REQUIRED ACTION.
Among the lines below, restate word for word only those from the line with "Ag 6.365 0.052 0.044" through the line with "Te 11.302 -1.452 -7.746", with both end lines kept.

DATA EXCERPTS.
===============

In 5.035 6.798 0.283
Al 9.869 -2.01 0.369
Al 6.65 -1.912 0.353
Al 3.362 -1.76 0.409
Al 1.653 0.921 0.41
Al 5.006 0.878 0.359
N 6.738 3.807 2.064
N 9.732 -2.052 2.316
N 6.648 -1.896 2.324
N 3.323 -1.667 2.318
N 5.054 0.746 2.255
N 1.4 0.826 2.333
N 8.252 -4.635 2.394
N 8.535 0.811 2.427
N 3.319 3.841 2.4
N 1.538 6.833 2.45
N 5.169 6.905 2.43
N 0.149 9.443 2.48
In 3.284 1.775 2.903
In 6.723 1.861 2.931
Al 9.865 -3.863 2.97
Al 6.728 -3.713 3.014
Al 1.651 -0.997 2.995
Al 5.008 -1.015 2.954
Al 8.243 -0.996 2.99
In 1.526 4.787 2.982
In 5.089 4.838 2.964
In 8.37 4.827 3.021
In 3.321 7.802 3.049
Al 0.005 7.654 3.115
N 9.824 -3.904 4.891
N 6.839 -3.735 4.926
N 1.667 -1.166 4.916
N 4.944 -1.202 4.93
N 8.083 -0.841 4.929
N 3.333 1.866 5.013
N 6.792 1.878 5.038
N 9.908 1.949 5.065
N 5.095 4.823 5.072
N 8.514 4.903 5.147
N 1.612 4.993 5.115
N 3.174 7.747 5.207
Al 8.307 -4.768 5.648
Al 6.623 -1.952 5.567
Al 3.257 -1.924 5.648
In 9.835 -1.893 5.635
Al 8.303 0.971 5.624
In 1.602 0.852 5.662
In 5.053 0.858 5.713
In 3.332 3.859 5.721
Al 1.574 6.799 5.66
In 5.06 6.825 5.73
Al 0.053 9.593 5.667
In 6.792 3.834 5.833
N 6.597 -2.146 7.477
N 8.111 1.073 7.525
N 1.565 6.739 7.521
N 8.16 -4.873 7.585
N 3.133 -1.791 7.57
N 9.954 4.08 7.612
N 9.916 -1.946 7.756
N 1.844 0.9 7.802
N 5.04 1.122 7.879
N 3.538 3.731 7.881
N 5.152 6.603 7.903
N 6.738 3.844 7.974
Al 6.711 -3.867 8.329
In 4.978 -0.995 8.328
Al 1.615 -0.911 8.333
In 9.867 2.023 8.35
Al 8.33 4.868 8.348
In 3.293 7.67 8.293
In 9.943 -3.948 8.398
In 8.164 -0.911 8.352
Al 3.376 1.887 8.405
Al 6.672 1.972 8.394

===============

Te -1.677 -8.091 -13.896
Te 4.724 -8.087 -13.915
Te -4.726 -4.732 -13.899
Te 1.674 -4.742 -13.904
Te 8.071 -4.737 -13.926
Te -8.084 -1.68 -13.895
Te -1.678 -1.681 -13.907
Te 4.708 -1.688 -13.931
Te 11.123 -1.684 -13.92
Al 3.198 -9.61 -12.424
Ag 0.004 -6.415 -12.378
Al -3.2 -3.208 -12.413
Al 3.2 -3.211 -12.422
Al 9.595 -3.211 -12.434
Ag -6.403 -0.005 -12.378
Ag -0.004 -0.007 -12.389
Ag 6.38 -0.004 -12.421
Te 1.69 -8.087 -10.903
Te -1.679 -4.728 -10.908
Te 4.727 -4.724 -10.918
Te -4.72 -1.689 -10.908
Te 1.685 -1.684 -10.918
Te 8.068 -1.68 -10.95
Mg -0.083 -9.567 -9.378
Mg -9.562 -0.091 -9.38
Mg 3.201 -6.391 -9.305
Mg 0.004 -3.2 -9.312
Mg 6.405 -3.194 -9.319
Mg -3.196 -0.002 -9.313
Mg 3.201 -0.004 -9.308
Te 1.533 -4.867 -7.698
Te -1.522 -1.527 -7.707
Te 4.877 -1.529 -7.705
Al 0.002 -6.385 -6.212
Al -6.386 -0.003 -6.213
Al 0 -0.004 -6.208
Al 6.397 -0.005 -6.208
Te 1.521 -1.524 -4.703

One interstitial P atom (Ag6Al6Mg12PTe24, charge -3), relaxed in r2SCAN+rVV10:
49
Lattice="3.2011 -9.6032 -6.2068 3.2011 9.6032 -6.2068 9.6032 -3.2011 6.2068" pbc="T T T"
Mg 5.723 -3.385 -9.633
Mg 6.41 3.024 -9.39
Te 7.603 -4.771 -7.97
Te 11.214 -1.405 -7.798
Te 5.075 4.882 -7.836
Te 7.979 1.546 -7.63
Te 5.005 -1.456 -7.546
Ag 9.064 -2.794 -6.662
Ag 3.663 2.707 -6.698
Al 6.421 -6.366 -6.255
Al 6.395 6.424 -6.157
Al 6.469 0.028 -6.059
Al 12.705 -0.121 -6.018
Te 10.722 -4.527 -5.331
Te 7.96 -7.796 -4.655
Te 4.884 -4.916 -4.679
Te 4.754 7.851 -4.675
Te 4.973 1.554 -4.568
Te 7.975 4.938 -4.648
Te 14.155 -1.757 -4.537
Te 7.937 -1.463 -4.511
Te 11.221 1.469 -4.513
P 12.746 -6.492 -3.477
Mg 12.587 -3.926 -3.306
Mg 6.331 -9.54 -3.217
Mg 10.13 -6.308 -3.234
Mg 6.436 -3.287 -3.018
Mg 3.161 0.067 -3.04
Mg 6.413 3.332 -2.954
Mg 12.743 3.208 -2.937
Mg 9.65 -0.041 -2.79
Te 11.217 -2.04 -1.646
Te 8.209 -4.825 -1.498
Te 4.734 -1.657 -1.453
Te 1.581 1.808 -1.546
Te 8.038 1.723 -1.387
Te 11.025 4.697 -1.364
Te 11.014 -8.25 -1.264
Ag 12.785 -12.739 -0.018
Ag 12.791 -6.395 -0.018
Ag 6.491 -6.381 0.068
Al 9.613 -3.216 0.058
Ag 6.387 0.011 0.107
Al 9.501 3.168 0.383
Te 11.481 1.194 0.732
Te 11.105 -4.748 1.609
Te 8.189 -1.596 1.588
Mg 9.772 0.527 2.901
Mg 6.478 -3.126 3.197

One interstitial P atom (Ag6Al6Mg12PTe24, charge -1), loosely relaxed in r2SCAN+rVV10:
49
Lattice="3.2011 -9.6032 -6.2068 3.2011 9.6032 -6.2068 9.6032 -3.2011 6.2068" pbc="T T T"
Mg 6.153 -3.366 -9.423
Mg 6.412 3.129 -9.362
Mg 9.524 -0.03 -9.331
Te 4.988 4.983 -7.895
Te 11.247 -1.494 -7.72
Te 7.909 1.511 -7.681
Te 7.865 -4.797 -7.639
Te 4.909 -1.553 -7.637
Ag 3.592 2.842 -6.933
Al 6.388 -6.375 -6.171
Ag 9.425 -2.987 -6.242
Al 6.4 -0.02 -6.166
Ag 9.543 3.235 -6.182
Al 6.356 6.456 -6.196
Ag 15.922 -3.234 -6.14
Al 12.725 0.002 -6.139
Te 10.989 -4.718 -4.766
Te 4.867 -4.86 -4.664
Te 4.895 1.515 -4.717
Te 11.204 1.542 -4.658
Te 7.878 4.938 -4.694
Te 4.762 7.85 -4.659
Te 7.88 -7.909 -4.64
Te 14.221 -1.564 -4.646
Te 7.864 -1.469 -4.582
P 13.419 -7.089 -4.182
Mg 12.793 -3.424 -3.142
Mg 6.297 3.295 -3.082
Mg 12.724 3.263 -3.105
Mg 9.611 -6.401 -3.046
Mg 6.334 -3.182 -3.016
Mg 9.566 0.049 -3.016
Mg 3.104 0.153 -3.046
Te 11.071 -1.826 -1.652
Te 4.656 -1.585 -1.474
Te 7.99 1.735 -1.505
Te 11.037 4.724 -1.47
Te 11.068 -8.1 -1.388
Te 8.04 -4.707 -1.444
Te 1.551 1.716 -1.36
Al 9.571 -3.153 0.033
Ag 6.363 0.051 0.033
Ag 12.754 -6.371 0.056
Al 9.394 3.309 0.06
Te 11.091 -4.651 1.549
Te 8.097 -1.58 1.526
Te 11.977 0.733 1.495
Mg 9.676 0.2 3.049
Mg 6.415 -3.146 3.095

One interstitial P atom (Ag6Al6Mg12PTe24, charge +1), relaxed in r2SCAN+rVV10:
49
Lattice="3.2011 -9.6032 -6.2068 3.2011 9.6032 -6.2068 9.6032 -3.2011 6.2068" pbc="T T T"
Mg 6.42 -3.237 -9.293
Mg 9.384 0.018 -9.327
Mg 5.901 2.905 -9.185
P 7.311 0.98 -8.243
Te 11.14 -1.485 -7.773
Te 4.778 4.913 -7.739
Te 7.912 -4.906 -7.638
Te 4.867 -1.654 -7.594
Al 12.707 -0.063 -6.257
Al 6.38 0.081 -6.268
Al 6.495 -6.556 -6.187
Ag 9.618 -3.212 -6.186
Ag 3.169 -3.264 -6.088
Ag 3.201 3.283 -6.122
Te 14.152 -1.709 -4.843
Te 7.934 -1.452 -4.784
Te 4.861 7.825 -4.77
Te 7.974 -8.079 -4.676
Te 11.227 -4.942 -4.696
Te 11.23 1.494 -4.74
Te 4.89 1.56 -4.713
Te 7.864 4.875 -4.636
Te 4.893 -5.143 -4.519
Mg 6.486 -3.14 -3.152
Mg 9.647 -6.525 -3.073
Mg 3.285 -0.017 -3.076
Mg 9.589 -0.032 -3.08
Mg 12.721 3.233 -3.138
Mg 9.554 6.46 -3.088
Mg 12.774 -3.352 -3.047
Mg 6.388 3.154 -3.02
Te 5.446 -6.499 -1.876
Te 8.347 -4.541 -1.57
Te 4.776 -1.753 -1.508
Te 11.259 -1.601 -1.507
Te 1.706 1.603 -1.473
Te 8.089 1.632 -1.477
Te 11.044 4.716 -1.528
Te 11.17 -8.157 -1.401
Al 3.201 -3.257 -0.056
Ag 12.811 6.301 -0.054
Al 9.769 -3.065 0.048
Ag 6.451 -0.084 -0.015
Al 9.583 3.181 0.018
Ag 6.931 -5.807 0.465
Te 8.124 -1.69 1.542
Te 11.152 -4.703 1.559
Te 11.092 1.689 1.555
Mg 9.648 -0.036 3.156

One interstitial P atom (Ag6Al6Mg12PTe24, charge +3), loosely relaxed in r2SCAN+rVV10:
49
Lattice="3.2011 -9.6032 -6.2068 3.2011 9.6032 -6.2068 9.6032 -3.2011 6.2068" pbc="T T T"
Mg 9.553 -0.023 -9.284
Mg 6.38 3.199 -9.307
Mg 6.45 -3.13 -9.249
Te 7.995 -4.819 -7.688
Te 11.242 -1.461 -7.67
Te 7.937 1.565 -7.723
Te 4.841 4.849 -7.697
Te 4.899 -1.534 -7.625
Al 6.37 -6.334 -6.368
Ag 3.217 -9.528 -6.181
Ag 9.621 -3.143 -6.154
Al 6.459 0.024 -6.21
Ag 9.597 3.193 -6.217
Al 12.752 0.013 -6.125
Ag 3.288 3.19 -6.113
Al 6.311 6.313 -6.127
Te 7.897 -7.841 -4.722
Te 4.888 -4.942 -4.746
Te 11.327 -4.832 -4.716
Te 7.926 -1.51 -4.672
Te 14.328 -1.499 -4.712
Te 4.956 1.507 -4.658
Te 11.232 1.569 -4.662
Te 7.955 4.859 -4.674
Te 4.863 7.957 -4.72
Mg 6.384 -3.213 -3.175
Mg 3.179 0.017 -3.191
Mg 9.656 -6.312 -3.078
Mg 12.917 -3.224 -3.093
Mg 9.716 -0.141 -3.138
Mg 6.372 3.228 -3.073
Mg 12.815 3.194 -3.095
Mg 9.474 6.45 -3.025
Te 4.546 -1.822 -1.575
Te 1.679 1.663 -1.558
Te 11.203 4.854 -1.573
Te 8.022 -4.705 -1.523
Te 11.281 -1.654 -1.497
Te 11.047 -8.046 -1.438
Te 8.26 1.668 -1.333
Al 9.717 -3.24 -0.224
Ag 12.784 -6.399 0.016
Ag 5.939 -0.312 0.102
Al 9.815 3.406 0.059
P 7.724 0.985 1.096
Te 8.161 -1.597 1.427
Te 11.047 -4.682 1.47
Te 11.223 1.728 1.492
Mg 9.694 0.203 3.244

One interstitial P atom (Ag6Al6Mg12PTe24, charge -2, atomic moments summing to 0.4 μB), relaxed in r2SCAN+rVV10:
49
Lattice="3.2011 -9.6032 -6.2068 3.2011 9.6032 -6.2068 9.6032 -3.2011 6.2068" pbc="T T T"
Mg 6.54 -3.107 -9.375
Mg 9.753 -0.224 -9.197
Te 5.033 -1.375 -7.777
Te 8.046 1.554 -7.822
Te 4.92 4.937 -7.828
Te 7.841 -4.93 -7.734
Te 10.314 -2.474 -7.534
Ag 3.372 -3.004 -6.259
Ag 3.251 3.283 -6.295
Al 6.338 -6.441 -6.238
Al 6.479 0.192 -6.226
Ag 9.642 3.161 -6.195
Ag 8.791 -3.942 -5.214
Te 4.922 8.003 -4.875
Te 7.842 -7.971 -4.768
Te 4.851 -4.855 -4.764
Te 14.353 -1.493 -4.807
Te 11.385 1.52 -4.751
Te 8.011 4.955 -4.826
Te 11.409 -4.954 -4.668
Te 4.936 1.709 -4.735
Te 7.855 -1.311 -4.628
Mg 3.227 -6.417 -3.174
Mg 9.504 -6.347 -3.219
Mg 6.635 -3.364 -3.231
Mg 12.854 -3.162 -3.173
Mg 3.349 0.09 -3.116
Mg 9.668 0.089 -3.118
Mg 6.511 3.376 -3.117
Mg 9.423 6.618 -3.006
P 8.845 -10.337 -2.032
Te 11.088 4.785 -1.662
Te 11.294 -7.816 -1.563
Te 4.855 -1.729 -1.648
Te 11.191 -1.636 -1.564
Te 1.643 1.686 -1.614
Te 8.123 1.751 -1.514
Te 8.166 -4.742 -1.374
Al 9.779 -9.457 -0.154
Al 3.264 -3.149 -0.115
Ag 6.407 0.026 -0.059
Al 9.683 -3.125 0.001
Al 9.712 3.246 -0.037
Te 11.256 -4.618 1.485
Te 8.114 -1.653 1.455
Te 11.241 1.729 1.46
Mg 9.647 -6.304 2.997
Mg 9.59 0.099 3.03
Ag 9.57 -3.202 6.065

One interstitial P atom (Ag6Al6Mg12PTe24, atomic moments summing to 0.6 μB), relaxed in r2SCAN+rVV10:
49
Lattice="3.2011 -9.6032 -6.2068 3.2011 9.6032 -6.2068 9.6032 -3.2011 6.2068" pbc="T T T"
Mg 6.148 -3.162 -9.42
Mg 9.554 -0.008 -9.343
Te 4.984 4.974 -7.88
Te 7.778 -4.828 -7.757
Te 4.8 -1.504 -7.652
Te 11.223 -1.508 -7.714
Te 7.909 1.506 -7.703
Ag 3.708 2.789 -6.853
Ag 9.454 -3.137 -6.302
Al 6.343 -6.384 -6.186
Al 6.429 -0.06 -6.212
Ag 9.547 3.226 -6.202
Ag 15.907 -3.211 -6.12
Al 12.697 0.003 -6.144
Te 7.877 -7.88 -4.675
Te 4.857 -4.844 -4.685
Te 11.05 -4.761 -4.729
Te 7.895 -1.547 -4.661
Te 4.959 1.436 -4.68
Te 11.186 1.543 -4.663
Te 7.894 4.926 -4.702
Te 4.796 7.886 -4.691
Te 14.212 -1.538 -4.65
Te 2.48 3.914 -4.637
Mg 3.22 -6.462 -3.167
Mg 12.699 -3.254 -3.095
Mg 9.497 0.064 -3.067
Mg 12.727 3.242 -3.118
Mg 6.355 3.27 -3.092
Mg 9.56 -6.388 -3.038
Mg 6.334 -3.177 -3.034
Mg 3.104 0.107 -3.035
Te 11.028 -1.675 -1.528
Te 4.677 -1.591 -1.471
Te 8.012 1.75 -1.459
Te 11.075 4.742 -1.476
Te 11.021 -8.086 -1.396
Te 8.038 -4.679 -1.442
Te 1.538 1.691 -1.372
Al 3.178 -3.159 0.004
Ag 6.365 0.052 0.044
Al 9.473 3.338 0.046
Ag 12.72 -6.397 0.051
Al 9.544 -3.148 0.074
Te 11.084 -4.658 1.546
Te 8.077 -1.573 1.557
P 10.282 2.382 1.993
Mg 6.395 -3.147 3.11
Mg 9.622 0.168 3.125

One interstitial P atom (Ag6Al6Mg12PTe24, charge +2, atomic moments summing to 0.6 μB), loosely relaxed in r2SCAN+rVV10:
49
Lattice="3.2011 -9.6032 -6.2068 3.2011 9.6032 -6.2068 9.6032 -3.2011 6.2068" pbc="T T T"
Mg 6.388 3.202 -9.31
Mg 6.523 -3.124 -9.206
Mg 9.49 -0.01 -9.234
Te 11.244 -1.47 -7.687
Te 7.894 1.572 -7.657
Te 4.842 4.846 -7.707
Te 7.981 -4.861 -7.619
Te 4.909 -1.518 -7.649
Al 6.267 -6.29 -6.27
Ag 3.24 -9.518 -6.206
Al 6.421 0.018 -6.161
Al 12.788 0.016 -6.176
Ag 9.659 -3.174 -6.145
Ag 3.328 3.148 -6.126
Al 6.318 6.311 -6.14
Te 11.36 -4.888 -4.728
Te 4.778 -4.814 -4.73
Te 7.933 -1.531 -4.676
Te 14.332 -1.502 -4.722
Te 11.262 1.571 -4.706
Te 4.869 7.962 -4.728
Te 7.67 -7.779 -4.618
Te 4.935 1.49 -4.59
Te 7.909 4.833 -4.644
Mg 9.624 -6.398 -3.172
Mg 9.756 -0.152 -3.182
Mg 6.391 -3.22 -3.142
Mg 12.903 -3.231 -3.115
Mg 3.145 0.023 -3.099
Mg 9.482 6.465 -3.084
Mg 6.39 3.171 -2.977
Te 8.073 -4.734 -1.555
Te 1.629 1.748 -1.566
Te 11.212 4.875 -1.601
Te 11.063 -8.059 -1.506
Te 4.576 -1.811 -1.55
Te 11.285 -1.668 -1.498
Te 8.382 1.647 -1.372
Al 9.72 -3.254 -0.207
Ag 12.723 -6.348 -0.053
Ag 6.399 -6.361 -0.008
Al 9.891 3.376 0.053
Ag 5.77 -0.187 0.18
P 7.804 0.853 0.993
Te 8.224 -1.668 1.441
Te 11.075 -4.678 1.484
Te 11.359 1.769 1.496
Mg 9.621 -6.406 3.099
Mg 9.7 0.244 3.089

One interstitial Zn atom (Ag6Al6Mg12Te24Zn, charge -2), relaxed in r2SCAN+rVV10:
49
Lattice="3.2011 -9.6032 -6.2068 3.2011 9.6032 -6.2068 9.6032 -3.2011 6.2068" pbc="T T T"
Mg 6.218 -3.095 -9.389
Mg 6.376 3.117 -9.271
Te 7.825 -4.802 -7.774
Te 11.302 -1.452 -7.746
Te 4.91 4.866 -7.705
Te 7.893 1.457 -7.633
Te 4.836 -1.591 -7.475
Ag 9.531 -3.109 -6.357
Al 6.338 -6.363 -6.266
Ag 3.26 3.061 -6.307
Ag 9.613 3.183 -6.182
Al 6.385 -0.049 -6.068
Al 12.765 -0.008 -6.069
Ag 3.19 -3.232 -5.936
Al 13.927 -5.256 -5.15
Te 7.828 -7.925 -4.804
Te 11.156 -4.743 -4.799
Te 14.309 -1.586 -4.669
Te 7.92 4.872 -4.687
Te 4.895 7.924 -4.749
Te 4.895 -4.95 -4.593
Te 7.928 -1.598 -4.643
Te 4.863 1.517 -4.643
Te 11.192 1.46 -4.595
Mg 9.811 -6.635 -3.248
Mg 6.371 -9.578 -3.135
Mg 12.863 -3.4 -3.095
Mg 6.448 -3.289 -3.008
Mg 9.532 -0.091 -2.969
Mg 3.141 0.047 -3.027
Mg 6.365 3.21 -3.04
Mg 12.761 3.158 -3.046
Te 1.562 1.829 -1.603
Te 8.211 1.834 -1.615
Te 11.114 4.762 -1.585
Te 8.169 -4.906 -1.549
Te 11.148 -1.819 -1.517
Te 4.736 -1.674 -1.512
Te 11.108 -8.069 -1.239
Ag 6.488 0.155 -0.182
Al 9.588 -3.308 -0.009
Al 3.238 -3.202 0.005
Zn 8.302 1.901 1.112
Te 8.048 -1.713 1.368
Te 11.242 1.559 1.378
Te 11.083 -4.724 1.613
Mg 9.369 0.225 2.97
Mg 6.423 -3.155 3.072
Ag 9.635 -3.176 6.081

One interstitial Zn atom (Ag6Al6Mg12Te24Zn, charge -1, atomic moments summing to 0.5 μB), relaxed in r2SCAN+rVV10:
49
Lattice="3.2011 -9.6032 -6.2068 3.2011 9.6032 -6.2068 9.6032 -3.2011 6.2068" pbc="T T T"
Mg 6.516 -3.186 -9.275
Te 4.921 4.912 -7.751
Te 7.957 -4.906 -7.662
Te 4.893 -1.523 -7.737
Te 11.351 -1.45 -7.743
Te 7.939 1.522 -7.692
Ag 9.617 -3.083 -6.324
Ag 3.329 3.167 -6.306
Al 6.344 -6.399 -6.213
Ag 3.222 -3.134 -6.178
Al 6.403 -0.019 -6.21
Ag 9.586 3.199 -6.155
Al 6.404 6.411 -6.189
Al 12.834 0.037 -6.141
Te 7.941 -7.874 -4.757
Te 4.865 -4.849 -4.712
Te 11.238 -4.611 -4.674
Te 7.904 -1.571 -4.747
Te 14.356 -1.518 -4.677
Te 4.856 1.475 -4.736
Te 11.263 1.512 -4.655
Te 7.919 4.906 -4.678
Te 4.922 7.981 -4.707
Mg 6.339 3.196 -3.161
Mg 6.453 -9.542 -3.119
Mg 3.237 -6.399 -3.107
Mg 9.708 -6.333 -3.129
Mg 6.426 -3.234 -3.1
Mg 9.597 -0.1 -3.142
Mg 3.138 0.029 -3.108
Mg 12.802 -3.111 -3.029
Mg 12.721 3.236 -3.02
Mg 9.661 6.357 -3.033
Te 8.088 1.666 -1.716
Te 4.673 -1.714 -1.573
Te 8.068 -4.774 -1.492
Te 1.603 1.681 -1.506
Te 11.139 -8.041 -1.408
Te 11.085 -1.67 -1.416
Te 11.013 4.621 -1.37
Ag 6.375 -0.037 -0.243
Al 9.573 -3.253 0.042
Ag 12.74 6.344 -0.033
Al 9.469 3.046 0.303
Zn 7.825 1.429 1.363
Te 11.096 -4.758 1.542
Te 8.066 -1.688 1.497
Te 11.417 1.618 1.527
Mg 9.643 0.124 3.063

===============

RESULT FOR THIS TASK.
Ag 6.365 0.052 0.044
Al 9.473 3.338 0.046
Ag 12.72 -6.397 0.051
Al 9.544 -3.148 0.074
Te 11.084 -4.658 1.546
Te 8.077 -1.573 1.557
P 10.282 2.382 1.993
Mg 6.395 -3.147 3.11
Mg 9.622 0.168 3.125

One interstitial P atom (Ag6Al6Mg12PTe24, charge +2, atomic moments summing to 0.6 μB), loosely relaxed in r2SCAN+rVV10:
49
Lattice="3.2011 -9.6032 -6.2068 3.2011 9.6032 -6.2068 9.6032 -3.2011 6.2068" pbc="T T T"
Mg 6.388 3.202 -9.31
Mg 6.523 -3.124 -9.206
Mg 9.49 -0.01 -9.234
Te 11.244 -1.47 -7.687
Te 7.894 1.572 -7.657
Te 4.842 4.846 -7.707
Te 7.981 -4.861 -7.619
Te 4.909 -1.518 -7.649
Al 6.267 -6.29 -6.27
Ag 3.24 -9.518 -6.206
Al 6.421 0.018 -6.161
Al 12.788 0.016 -6.176
Ag 9.659 -3.174 -6.145
Ag 3.328 3.148 -6.126
Al 6.318 6.311 -6.14
Te 11.36 -4.888 -4.728
Te 4.778 -4.814 -4.73
Te 7.933 -1.531 -4.676
Te 14.332 -1.502 -4.722
Te 11.262 1.571 -4.706
Te 4.869 7.962 -4.728
Te 7.67 -7.779 -4.618
Te 4.935 1.49 -4.59
Te 7.909 4.833 -4.644
Mg 9.624 -6.398 -3.172
Mg 9.756 -0.152 -3.182
Mg 6.391 -3.22 -3.142
Mg 12.903 -3.231 -3.115
Mg 3.145 0.023 -3.099
Mg 9.482 6.465 -3.084
Mg 6.39 3.171 -2.977
Te 8.073 -4.734 -1.555
Te 1.629 1.748 -1.566
Te 11.212 4.875 -1.601
Te 11.063 -8.059 -1.506
Te 4.576 -1.811 -1.55
Te 11.285 -1.668 -1.498
Te 8.382 1.647 -1.372
Al 9.72 -3.254 -0.207
Ag 12.723 -6.348 -0.053
Ag 6.399 -6.361 -0.008
Al 9.891 3.376 0.053
Ag 5.77 -0.187 0.18
P 7.804 0.853 0.993
Te 8.224 -1.668 1.441
Te 11.075 -4.678 1.484
Te 11.359 1.769 1.496
Mg 9.621 -6.406 3.099
Mg 9.7 0.244 3.089

One interstitial Zn atom (Ag6Al6Mg12Te24Zn, charge -2), relaxed in r2SCAN+rVV10:
49
Lattice="3.2011 -9.6032 -6.2068 3.2011 9.6032 -6.2068 9.6032 -3.2011 6.2068" pbc="T T T"
Mg 6.218 -3.095 -9.389
Mg 6.376 3.117 -9.271
Te 7.825 -4.802 -7.774
Te 11.302 -1.452 -7.746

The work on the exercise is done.